[Assignment]: All that is wanted is how many lines in the records below include the string "tellurium".

-------

ML-HSE06 predicts that N on S's site in BaTeS3 in Pnma (remark: further charges may be stable) has a donor level (+/0) above E<sub>v</sub> of 0.92 eV.
ML-r2SCAN+rVV10 with HSE06 band edges gives Pmn2<sub>1</sub> Cu<sub>2</sub>MgSiSe<sub>4</sub>(010) deposited on P4<sub>2</sub>/nmc ZrO<sub>2</sub>(101) a band offset VBM(Cu<sub>2</sub>MgSiSe<sub>4</sub>) − VBM(ZrO<sub>2</sub>) of 3.06 eV.
ML-r2SCAN gives La6SiO12 in R-3 a modulus of rigidity of 44.9 GPa.
ML-r2SCAN predicts that Al2 Co8 Ni3 Y6 Zr2 in P1, No. 1 has an estimated band gap of 0.00 eV.
ML-r2SCAN predicts that Ge4 V3 Y2 in P2<sub>1</sub>/c, No. 14 (remark: without LO-TO splitting) has a maximum zone-center phonon frequency (no LO-TO splitting) of 301 1/cm.
ML-RPBE predicts that Nd3 Ni7 P2(10-12) in P6<sub>3</sub>/mmc, No. 194 has an E<sub>ad</sub> of C using RPBE of 1.83 eV.
ML-r2SCAN+rVV10 gives amorphous Si16Ag24Te60 (remark: a learned potential made the glass) a Young's modulus of 31.2 GPa.
ML-DD-RSH-CAM gives Se on As's site in RaThAs2 in R-3m (remark: further charges may be stable) a donor level (+/0) above E<sub>v</sub> of 0.71 eV.
ML-r2SCAN predicts that amorphous As45Ge26Te20S9 (remark: a learned potential made the glass) has a static dielectric constant of 19.0.
ML-r2SCAN gives Ir14 Nb7 V1 Zr4(20-25) in R-3m, No. 166 a vacuum work function of 4.20 eV.
ML-r2SCAN gives an isolated Zn solute atom in Sn in Fd-3m, No. 227 a heat of solution ΔH<sub>sol</sub> from the pure element of 0.50 eV.
ML-HSE06 + spin-orbit coupling predicts that the In<sub>0.125</sub>Ga<sub>0.875</sub>P/In<sub>0.25</sub>Al<sub>0.75</sub>P heterojunction, pseudomorphic on In<sub>0.0625</sub>Al<sub>0.9375</sub>P(001) (remark: this method failed a lab check) has a band offset VBM(In<sub>0.125</sub>Ga<sub>0.875</sub>P) − VBM(In<sub>0.25</sub>Al<sub>0.75</sub>P) of 0.37 eV.
ML-r2SCAN+rVV10 gives HgAs2 in P63/mmc (remark: without LO-TO splitting) a maximum zone-center phonon frequency (no LO-TO splitting) of 287 1/cm.
ML-r2SCAN gives Ba and Lu on each other's sites in LiBaLuO3 in Cmcm (charge: 0) an E<sub>f</sub> (close antisite pair) of 2.88 eV.
ML-r2SCAN+rVV10 with HSE06 band edges predicts that Pm-3m CsAu(100) deposited on I4/mmm Bi<sub>2</sub>O<sub>2</sub>Se(101) has a band offset VBM(CsAu) − VBM(Bi<sub>2</sub>O<sub>2</sub>Se) of 0.23 eV.
ML-r2SCAN predicts that glassy La<sub>0.56</sub>Te<sub>0.44</sub> (remark: a learned potential made the glass) has a static dielectric constant of 21.7.
ML-r2SCAN predicts that Ca1 Hg1 O7 Sr1 Zn4(001) in P-1, No. 2 has a surface energy γ of 0.76 J m-2.
ML-r2SCAN with HSE06 band edges gives Ta on AlN(10-10) (remark: this method failed a lab check) an E<sub>c</sub> − E<sub>F</sub> at the interface of 2.49 eV.
an ML model of the study of adsorption in HSE06 (starting from r2SCAN+rVV10's structures) predicts that Ag3 La1 Sn2(011) in Immm, No. 71 has a ΔE_S* (HSE06) of -1.48 eV.
ML-r2SCAN with HSE06 band edges predicts that Nb3Te on InGaAs2(001) (remark: this method failed a lab check) has an E<sub>c</sub> − E<sub>F</sub> at the interface of -0.05 eV.
an ML model of the study of a defect (r2SCAN, against HSE06's band edges, with one trapped carrier's self-interaction removed) gives H<sub>i</sub> in O2 Ra1 Sr1 in R-3m, No. 166 (remark: further charges may be stable) a ΔE<sub>f</sub> of the defect at midgap under optimal growth conditions for its formation of 0.41 eV.
ML-r2SCAN+rVV10 gives amorphous Sc66Si34 oxide (remark: a learned potential made the glass) a dens. of 3.31 g/cm3.
ML-r2SCAN gives Al13 Mg16 in I-43m, No. 217 an estimated band gap of 0.00 eV.
ML-r2SCAN gives Fe<sub>Ga</sub> in Ga2 O3 in C2/m, No. 12 (remark: further charges may be stable) an acceptor level (0/−) above E<sub>v</sub> of 3.92 eV.
ML-HSE06 gives Be15 Cr1 O16 in Cm, No. 8 an ε<sub>∞</sub> of 3.04.
ML-r2SCAN+rVV10 predicts that glassy SnSiO<sub>x</sub> (Sn:Si = 87:13) (remark: a learned potential made the glass) has a ΔE<sub>form</sub> of -1.86 eV/atom.
ML-r2SCAN+rVV10 with HSE06 band edges gives S<sub>i</sub> in Ba3 S5 Ti1 in I4/mcm, No. 140 (remark: further charges may be stable) a donor level (+/0) above E<sub>v</sub> of 0.26 eV.
ML-r2SCAN with HSE06 band edges gives Pr<sub>La</sub> in La2 O3 in P-3m1, No. 164 (growth conditions most conducive to defect formation) (remark: further charges may be stable) a formation energy for E<sub>F</sub> in the middle of the band gap of 0.21 eV.
ML-r2SCAN predicts that Ba6In2W3O18 in R-3m has a total (electronic + ionic) dielectric constant of 26.7.
an ML model of the study of adsorption in HSE06+D4 (starting from r2SCAN's structures) gives the (001) surface of Ga8Zr33F30 in P-1 a HSE06+D4 adsorption energy of hydrogen of -0.60 eV.
ML-r2SCAN+rVV10 predicts that Fm-3m Xe(111)/R-3 CaSnO<sub>3</sub>(01-12) (remark: this method failed a lab check) has a work of interfacial separation of 0.21 J m-2.
ML-r2SCAN+rVV10 predicts that amorphous Ge14Ga8Te71Se7 (remark: a learned potential made the glass) has a Young's modulus of 20.6 GPa.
Hf₃Mn₂Au (No. 123), neutral missing gold atom (VAu), gold chemical potential at its upper limit | ML-r2SCAN | formation energy E_f: 1.83 eV
MgSrOS (No. 63), neutral missing magnesium atom (VMg), magnesium chemical potential at its upper limit | ML-r2SCAN | formation energy E_f: 6.21 eV
Tb₂AgZn (No. 123), neutral missing zinc atom (VZn), zinc chemical potential at its upper limit | ML-r2SCAN | formation energy E_f: 1.50 eV
Sr(BrO3)2 (Pa-3), neutral Sr vacancy, Sr-rich | ML-r2SCAN | formation energy E_f: 11.91 eV
Ti₂HfO₃ (No. 164), neutral missing oxygen atom (VO), oxygen chemical potential at its upper limit | ML-r2SCAN | formation energy E_f: 5.69 eV
Ge₂TeO₆ (No. 150), neutral missing oxygen atom (VO), oxygen chemical potential at its upper limit | ML-r2SCAN | formation energy E_f: 3.30 eV
ScMn₇Fe₅ (No. 129), neutral missing scandium atom (VSc), scandium chemical potential at its upper limit | ML-r2SCAN | formation energy E_f: 3.39 eV
Cu₄ZnSi₂S₇ (No. 1), neutral missing sulfur atom (VS), sulfur chemical potential at its upper limit | ML-r2SCAN | formation energy E_f: 2.79 eV
NdPt2P2 (P4/nmm), neutral P vacancy, P-rich | ML-r2SCAN | formation energy E_f: 0.73 eV
LuCu₇O₁₂ (No. 204), neutral missing copper atom (VCu), copper chemical potential at its upper limit | ML-r2SCAN | formation energy E_f: 4.25 eV
Ca₄FeCu₂Tc₄Ge₃ (No. 11), neutral missing copper atom (VCu), copper chemical potential at its upper limit | ML-r2SCAN | formation energy E_f: 0.94 eV
RuRe2O6 (P42/mnm), neutral O vacancy, O-rich | ML-r2SCAN | formation energy E_f: 4.54 eV
HfSiTe4 (Cmc21), neutral Si vacancy, Si-rich | ML-r²SCAN+rVV10 | formation energy E_f: 1.50 eV
VCr₂CN (No. 63), neutral missing carbon atom (Va_{C}), carbon chemical potential at its upper limit | ML-r2SCAN | formation energy E_f: 1.13 eV
Rb₂NiOs₃O₁₂ (No. 5), neutral missing osmium atom (VOs), osmium chemical potential at its upper limit | ML-r2SCAN | formation energy E_f: 4.69 eV
TiPt3 (Pm-3m), neutral Pt vacancy, Pt-rich | ML-r2SCAN | formation energy E_f: 1.83 eV
MgTi₃N₄ (No. 65), neutral missing magnesium atom (VMg), magnesium chemical potential at its upper limit | ML-r2SCAN | formation energy E_f: 2.29 eV
Ba₄Li₃La₄AgTe₁₂ (No. 1), neutral missing tellurium atom (VTe), tellurium chemical potential at its upper limit | ML-r²SCAN+rVV10 | formation energy E_f: 3.19 eV
MgBe₂CdTe₄ (No. 121), neutral missing tellurium atom (VTe), tellurium chemical potential at its upper limit | ML-r²SCAN+rVV10 | formation energy E_f: 2.96 eV
Co2Ga3 (P-3m1), neutral Ga vacancy, Ga-rich | ML-r2SCAN | formation energy E_f: 2.02 eV
Na4HgSe3 (Cc), neutral Hg vacancy, Hg-rich | ML-r²SCAN+rVV10 | formation energy E_f: 1.94 eV
Cs₂Li₂ScCu₂SbO₈ (No. 15), neutral missing oxygen atom (VO), oxygen chemical potential at its upper limit | ML-r2SCAN | formation energy E_f: 3.07 eV
FeCuS (No. 14), neutral missing copper atom (VCu), copper chemical potential at its upper limit | ML-r²SCAN+rVV10 | formation energy E_f: 0.04 eV
BiSb₃Te₆ (No. 166), neutral missing bismuth atom (VBi), bismuth chemical potential at its upper limit | ML-r²SCAN+rVV10 | formation energy E_f: 1.31 eV
Ag₂Cr₃TaS₈ (No. 10), neutral missing sulfur atom (VS), sulfur chemical potential at its upper limit | ML-r2SCAN | formation energy E_f: 2.02 eV
SrSc2YPt (P4/mmm), neutral Pt vacancy, Pt-rich | ML-r2SCAN | formation energy E_f: 3.92 eV
Ti₃Sn₂ (No. 167), neutral missing tin atom (VSn), tin chemical potential at its upper limit | ML-r2SCAN | formation energy E_f: 2.92 eV
Pd₂MnAl (No. 225), neutral missing manganese atom (VMn), manganese chemical potential at its upper limit | ML-r2SCAN | formation energy E_f: 1.23 eV
WTi₄Pt₅ (No. 123), neutral missing tungsten atom (VW), tungsten chemical potential at its upper limit | ML-r2SCAN | formation energy E_f: 1.33 eV
H₃₁C₃₁BrN₄O₁₀ (No. 24), neutral missing oxygen atom (VO), oxygen chemical potential at its upper limit | ML-r2SCAN | formation energy E_f: 1.66 eV
Ba₃(SH)₄S (No. 164), neutral missing hydrogen atom (VH), hydrogen chemical potential at its upper limit | ML-r2SCAN | formation energy E_f: 1.30 eV
CaO (P63mc), neutral Ca vacancy, Ca-rich | ML-r2SCAN | formation energy E_f: 8.78 eV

-------

[Answer box]: 2